◆ **YOUR GOAL**
Reproduce, exactly and in full, only the lines below from the one containing "termination | -1.16 |" through the one containing "check | -1.16 |".

◆ **DATASET ENTRIES**
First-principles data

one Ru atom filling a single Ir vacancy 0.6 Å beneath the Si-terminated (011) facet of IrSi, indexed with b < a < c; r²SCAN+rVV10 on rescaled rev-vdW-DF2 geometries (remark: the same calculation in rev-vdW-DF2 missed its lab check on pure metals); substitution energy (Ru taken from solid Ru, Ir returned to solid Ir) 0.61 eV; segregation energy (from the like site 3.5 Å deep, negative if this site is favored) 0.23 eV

...

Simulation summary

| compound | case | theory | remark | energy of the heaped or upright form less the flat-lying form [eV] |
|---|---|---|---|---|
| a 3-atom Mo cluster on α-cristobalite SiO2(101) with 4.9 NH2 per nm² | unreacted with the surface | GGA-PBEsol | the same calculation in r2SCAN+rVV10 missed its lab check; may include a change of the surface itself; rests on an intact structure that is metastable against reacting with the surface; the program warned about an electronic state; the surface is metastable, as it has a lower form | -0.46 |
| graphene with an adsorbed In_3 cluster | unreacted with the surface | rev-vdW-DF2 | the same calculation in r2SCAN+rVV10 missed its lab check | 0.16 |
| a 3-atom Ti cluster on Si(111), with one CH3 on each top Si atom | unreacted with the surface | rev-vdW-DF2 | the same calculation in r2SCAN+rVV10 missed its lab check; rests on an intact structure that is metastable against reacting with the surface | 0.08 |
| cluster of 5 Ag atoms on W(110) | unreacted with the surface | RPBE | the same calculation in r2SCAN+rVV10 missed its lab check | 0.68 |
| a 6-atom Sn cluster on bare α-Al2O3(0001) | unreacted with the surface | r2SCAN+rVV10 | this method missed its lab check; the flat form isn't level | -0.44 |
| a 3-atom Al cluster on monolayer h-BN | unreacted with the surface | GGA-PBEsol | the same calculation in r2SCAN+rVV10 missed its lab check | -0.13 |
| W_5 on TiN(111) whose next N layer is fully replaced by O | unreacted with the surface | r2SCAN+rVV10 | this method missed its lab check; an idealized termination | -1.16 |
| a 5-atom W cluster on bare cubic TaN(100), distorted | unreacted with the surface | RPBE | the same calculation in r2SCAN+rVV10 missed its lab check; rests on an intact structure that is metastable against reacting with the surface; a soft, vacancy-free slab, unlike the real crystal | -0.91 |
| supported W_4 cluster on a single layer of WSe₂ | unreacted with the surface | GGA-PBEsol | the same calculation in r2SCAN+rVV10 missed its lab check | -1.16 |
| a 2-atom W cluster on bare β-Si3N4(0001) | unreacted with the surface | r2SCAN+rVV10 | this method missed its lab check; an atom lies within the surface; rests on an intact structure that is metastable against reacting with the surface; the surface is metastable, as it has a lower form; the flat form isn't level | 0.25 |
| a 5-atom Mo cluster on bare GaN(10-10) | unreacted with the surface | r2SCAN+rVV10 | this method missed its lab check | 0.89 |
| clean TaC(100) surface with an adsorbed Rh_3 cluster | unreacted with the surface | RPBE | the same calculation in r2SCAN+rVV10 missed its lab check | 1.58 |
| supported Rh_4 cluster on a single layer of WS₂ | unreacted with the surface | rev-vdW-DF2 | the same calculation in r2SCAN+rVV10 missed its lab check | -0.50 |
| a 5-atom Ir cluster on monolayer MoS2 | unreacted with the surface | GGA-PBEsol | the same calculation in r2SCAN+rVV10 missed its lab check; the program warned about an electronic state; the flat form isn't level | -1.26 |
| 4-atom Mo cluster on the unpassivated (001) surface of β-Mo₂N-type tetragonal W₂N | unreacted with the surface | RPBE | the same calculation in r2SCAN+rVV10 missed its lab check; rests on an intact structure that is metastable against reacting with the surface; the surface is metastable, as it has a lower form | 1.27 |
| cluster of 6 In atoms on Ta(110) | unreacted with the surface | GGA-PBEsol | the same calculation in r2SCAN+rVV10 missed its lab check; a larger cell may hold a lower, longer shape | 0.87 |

◆ **OUTPUT OF THE EXERCISE**
| W_5 on TiN(111) whose next N layer is fully replaced by O | unreacted with the surface | r2SCAN+rVV10 | this method missed its lab check; an idealized termination | -1.16 |
| a 5-atom W cluster on bare cubic TaN(100), distorted | unreacted with the surface | RPBE | the same calculation in r2SCAN+rVV10 missed its lab check; rests on an intact structure that is metastable against reacting with the surface; a soft, vacancy-free slab, unlike the real crystal | -0.91 |
| supported W_4 cluster on a single layer of WSe₂ | unreacted with the surface | GGA-PBEsol | the same calculation in r2SCAN+rVV10 missed its lab check | -1.16 |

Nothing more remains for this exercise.